### YOUR GOAL
Below are several records. Retype exactly those lines running from the one with "B 3.698 6.737 8.542" through the one with "B 3.459 3.359 7.045", end lines included, and no others.

** RECORDS TO USE follows **

Relaxed structures: amorphous B70N30 at 2.633 g/cm³

A learned potential made each cell by melting and quenching, and DFT then relaxed it at 0 K.

A cell of the glass, at a fixed density (B70N30), relaxed in r2SCAN+rVV10:
100
Lattice="9.0541 0 0 0 9.0541 0 0 0 9.0541" pbc="T T T"
B 1.105 0.938 0.213
B 1.301 6.729 0.194
B 8.576 0.361 0.304
B 8.674 3.415 0.28
B 2.564 8.907 0.32
B 1.268 2.786 0.475
B 6.632 4.299 0.834
B 4.284 4.773 0.813
N 8.11 4.844 0.759
B 6.761 7.236 0.77
B 8.33 7.799 0.903
B 4.213 2.39 1.245
N 0.436 6.93 1.402
B 0.716 1.661 1.603
B 1.722 0.25 1.715
B 3.467 0.789 1.772
B 5.533 5.237 1.92
B 8.896 5.542 1.942
N 5.953 6.738 1.99
B 1.413 3.101 2.147
N 5.427 2.294 2.237
B 6.501 3.316 2.172
B 4.696 7.591 2.328
N 4.657 9.029 2.316
B 1.083 7.986 2.446
B 5.775 0.855 2.465
B 3.083 2.578 2.493
B 3.805 5.294 2.48
N 0.781 4.347 2.729
N 3.584 6.763 2.662
N 7.116 0.608 2.869
B 1.887 1.485 2.923
N 7.554 3.146 3.079
B 2.28 7.075 3.102
N 8.15 5.834 3.246
B 7.665 8.381 3.202
B 6.929 6.866 3.292
B 7.717 1.791 3.493
B 3.345 4.025 3.536
B 4.614 2.737 3.565
B 8.375 4.294 3.64
B 4.999 4.608 3.607
B 1.832 4.825 3.613
N 0.037 8.238 3.711
N 1.63 6.21 4.136
B 0.08 6.693 4.257
N 1.758 1.057 4.447
B 0.382 0.453 4.453
N 8.489 1.524 4.638
N 6.103 6.843 4.6
B 5.051 5.944 4.746
B 4.474 1.606 4.903
B 5.544 3.702 4.878
N 8.473 4.081 5.091
B 3.047 0.778 5.233
B 2.526 3.828 5.169
B 1.699 2.335 5.443
B 8.784 2.702 5.473
B 2.253 6.396 5.531
B 5.51 0.427 5.605
N 8.621 6.536 5.634
B 6.05 7.987 5.567
N 3.966 6.37 5.709
B 3.39 2.484 5.931
B 8.239 5.204 5.961
N 5.865 3.439 6.201
N 2.168 5.005 6.203
B 1.875 7.877 6.322
B 4.389 7.748 6.367
N 3.084 8.775 6.439
B 5.047 2.204 6.531
B 8.478 7.653 6.547
B 3.558 5.299 6.679
N 0.639 8.47 6.744
B 0.477 2.22 6.828
N 5.643 0.903 7.027
N 7.135 8.02 7.045
B 2.058 2.079 7.125
B 6.57 4.057 7.309
N 7.63 4.967 7.267
B 0.813 0.707 7.519
B 1.662 4.841 7.617
B 6.751 0.275 7.788
B 2.824 0.671 7.775
B 3.564 2.365 7.771
N 4.754 7.558 7.865
B 0.723 3.369 8.03
B 3.644 4.941 8.328
N 0.808 5.854 8.278
B 6.225 7.58 8.275
B 5.091 9.024 8.291
B 8.608 5.067 8.392
B 2.397 3.526 8.47
B 3.698 6.737 8.542
N 6.179 3.469 8.634
N 7.47 1.093 8.759
B 4.593 3.359 8.816
B 7.359 2.471 8.935
B 3.995 0.972 9.037
N 2.567 7.423 9.053

A cell of the glass, at a fixed density (B70N30), relaxed in r2SCAN+rVV10:
100
Lattice="9.0541 0 0 0 9.0541 0 0 0 9.0541" pbc="T T T"
N 0.79 1.144 0.127
N 4.298 7.113 0.203
N 3.246 1.43 0.292
B 5.185 3.729 0.272
N 2.354 5.72 0.269
B 0.986 8.632 0.285
B 5.977 0.86 0.539
B 7.433 1.924 0.719
B 5.566 6.384 0.753
N 4.68 4.938 0.909
B 5.862 2.493 1.143
N 0.536 3.62 1.074
B 3.073 6.932 1.101
B 1.681 4.717 1.303
B 0.717 2.024 1.37
B 2.142 8.225 1.644
B 2.976 0.862 1.685
N 8.35 1.952 2.005
B 5.718 0.43 2.158
N 8.493 7.281 2.221
B 8.642 3.473 2.329
N 2.752 4.021 2.315
B 4.011 4.908 2.324
B 0.636 8.142 2.327
N 1.822 1.74 2.388
B 8.774 5.925 2.396
N 5.989 6.74 2.379
B 2.988 2.62 2.48
N 7.73 4.866 2.517
B 7.15 7.726 2.501
N 1.155 5.633 2.568
N 3.519 6.404 2.586
B 6.317 5.301 2.697
B 4.132 0.004 2.803
N 6.929 0.012 2.886
B 4.285 1.635 2.916
B 5.721 2.837 2.857
B 2.072 6.795 2.957
B 8.102 0.932 3.143
N 5.21 4.371 3.185
B 4.677 7.335 3.151
N 0.444 0.028 3.439
B 1.662 4.473 3.519
B 1.397 1.116 3.655
N 0.286 3.712 3.706
B 8.074 4.68 4.084
B 6.789 2.572 4.242
N 8.027 1.72 4.431
B 3.987 1.244 4.604
N 1.584 7.155 4.732
B 0.412 8.171 4.668
B 0.211 2.683 4.781
B 5.09 4.301 4.752
N 2.324 4.774 4.828
N 1.425 1.7 4.93
B 4.601 7.201 4.944
B 6.73 4.323 5.282
B 7.853 5.703 5.413
B 3.979 8.813 5.396
B 1.625 5.812 5.489
N 8.4 8.416 5.544
B 7.938 0.784 5.636
B 4.253 2.687 5.587
B 3.595 4.402 5.604
B 2.911 7.519 5.634
B 5.999 2.772 5.679
B 5.014 5.728 5.792
N 9.006 3.32 6.226
B 1.123 1.179 6.266
B 7.803 7.283 6.355
B 7.865 4.369 6.542
B 6.878 1.552 6.843
B 3.077 8.776 6.846
B 8.672 1.96 6.864
N 1.198 5.485 6.898
B 8.734 5.767 6.853
B 5.888 7.044 6.867
B 4.899 8.684 6.87
B 3.459 3.359 7.045
B 1.178 3.889 6.986
B 5.168 2.459 7.147
N 2.089 0.68 7.162
N 2.852 7.232 7.203
B 4.348 4.987 7.327
N 2.151 3.104 7.679
B 5.6 0.872 7.795
N 4.965 3.735 7.877
B 4.115 7.582 7.873
B 7.107 7.831 7.891
B 1.725 6.487 8.055
B 8.419 6.852 8.114
B 7.842 4.992 8.203
B 2.094 1.59 8.348
B 7.193 0.503 8.446
B 8.546 1.748 8.491
B 6.765 6.296 8.626
N 0.655 7.475 8.551
B 3.817 5.574 8.85
B 4.605 1.64 9
B 8.489 3.553 8.996

A cell of the glass, at a fixed density (B70N30), relaxed in r2SCAN+rVV10:
100
Lattice="9.0541 0 0 0 9.0541 0 0 0 9.0541" pbc="T T T"
B 7.488 3.091 0.077
N 7.848 6.058 0.265
B 2.055 1.322 0.604
B 6.42 5.434 0.616
B 1.573 8.52 0.603
B 5.811 1.586 0.734
B 3.288 8.959 0.655
N 7.312 1.733 0.753
B 1.451 5.913 0.845
B 8.151 0.702 1.048
B 5.269 3.294 0.988
N 6.606 3.987 1.023
B 2.29 4.452 1.086
N 7.333 8.389 1.126
B 5.79 8.675 1.115
B 0.464 4.296 1.277
B 0.678 0.668 1.539
B 3.057 5.985 1.575
B 8.87 5.952 1.562
B 3.443 1.293 1.822
B 2.547 7.56 1.841
N 6.072 5.978 1.974
B 4.911 2.076 2.113
B 1.854 1.803 2.284
B 1.016 8.182 2.331
B 1.744 3.451 2.36
B 3.687 8.743 2.401
B 6.708 4.655 2.509
B 7.772 8.022 2.523
N 5.153 8.343 2.479
B 4.509 3.801 2.648
B 3.075 4.599 2.641
B 8.351 4.732 2.725
N 8.941 7.147 2.681
B 5.385 6.851 2.792
B 7.304 1.378 3.145
N 5.848 1.638 3.293
B 0.268 3.512 3.269
B 1.148 0.584 3.376
B 2.864 0.937 3.448
B 2.341 8.296 3.452
N 5.659 4.083 3.581
N 7.325 8.919 3.58
B 5.735 0.127 3.7
B 1.834 4.27 3.908
B 8.398 2.289 3.999
N 5.083 6.448 4.155
B 0.038 6.683 4.266
B 5.848 2.762 4.373
B 0.068 4.959 4.42
N 0.263 0.996 4.61
B 5.296 5.131 4.59
B 1.636 5.779 4.844
B 2.37 7.307 4.778
B 3.393 1.699 4.912
N 4.954 8.784 4.902
B 4.442 7.449 4.967
B 8.125 9.017 5
N 7.342 2.965 5.134
N 4.552 2.521 5.193
N 8.589 7.577 5.325
B 1.547 4.206 5.5
B 7.931 4.309 5.599
B 0.868 1.529 5.882
N 5.138 4.766 5.991
N 7.24 0.622 6.053
N 2.434 1.478 6.147
B 4.571 3.479 6.228
B 3.271 7.48 6.218
B 4.511 8.698 6.278
B 7.537 2.082 6.513
B 2.643 0.006 6.637
B 8.563 7.154 6.704
N 0.001 2.108 6.847
B 1.716 5.432 6.795
N 1.713 3.88 6.925
N 7.45 5.007 6.864
B 6.033 5.076 7.1
B 6.801 8.861 7.091
B 2.646 2.616 7.399
N 0.43 6.14 7.421
N 5.325 8.852 7.531
N 4.131 3.076 7.593
B 2.91 6.519 7.571
N 6.708 2.669 7.743
N 7.667 7.856 7.661
B 0.693 2.941 7.921
B 2.191 8.204 8.015
B 8.41 5.217 8.084
B 5.38 2.393 8.215
B 1.408 6.763 8.441
N 5.388 5.34 8.459
N 1.876 2.249 8.577
B 4.288 6.391 8.736
B 4.971 0.509 8.841
B 4.328 4.093 8.773
N 8.851 3.826 8.884
B 2.888 5.486 8.944
B 4.745 7.977 8.865
B 7.62 7.452 9.014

** End of RECORDS TO USE **

### REPLY TO THE EXERCISE
B 3.698 6.737 8.542
N 6.179 3.469 8.634
N 7.47 1.093 8.759
B 4.593 3.359 8.816
B 7.359 2.471 8.935
B 3.995 0.972 9.037
N 2.567 7.423 9.053

A cell of the glass, at a fixed density (B70N30), relaxed in r2SCAN+rVV10:
100
Lattice="9.0541 0 0 0 9.0541 0 0 0 9.0541" pbc="T T T"
N 0.79 1.144 0.127
N 4.298 7.113 0.203
N 3.246 1.43 0.292
B 5.185 3.729 0.272
N 2.354 5.72 0.269
B 0.986 8.632 0.285
B 5.977 0.86 0.539
B 7.433 1.924 0.719
B 5.566 6.384 0.753
N 4.68 4.938 0.909
B 5.862 2.493 1.143
N 0.536 3.62 1.074
B 3.073 6.932 1.101
B 1.681 4.717 1.303
B 0.717 2.024 1.37
B 2.142 8.225 1.644
B 2.976 0.862 1.685
N 8.35 1.952 2.005
B 5.718 0.43 2.158
N 8.493 7.281 2.221
B 8.642 3.473 2.329
N 2.752 4.021 2.315
B 4.011 4.908 2.324
B 0.636 8.142 2.327
N 1.822 1.74 2.388
B 8.774 5.925 2.396
N 5.989 6.74 2.379
B 2.988 2.62 2.48
N 7.73 4.866 2.517
B 7.15 7.726 2.501
N 1.155 5.633 2.568
N 3.519 6.404 2.586
B 6.317 5.301 2.697
B 4.132 0.004 2.803
N 6.929 0.012 2.886
B 4.285 1.635 2.916
B 5.721 2.837 2.857
B 2.072 6.795 2.957
B 8.102 0.932 3.143
N 5.21 4.371 3.185
B 4.677 7.335 3.151
N 0.444 0.028 3.439
B 1.662 4.473 3.519
B 1.397 1.116 3.655
N 0.286 3.712 3.706
B 8.074 4.68 4.084
B 6.789 2.572 4.242
N 8.027 1.72 4.431
B 3.987 1.244 4.604
N 1.584 7.155 4.732
B 0.412 8.171 4.668
B 0.211 2.683 4.781
B 5.09 4.301 4.752
N 2.324 4.774 4.828
N 1.425 1.7 4.93
B 4.601 7.201 4.944
B 6.73 4.323 5.282
B 7.853 5.703 5.413
B 3.979 8.813 5.396
B 1.625 5.812 5.489
N 8.4 8.416 5.544
B 7.938 0.784 5.636
B 4.253 2.687 5.587
B 3.595 4.402 5.604
B 2.911 7.519 5.634
B 5.999 2.772 5.679
B 5.014 5.728 5.792
N 9.006 3.32 6.226
B 1.123 1.179 6.266
B 7.803 7.283 6.355
B 7.865 4.369 6.542
B 6.878 1.552 6.843
B 3.077 8.776 6.846
B 8.672 1.96 6.864
N 1.198 5.485 6.898
B 8.734 5.767 6.853
B 5.888 7.044 6.867
B 4.899 8.684 6.87
B 3.459 3.359 7.045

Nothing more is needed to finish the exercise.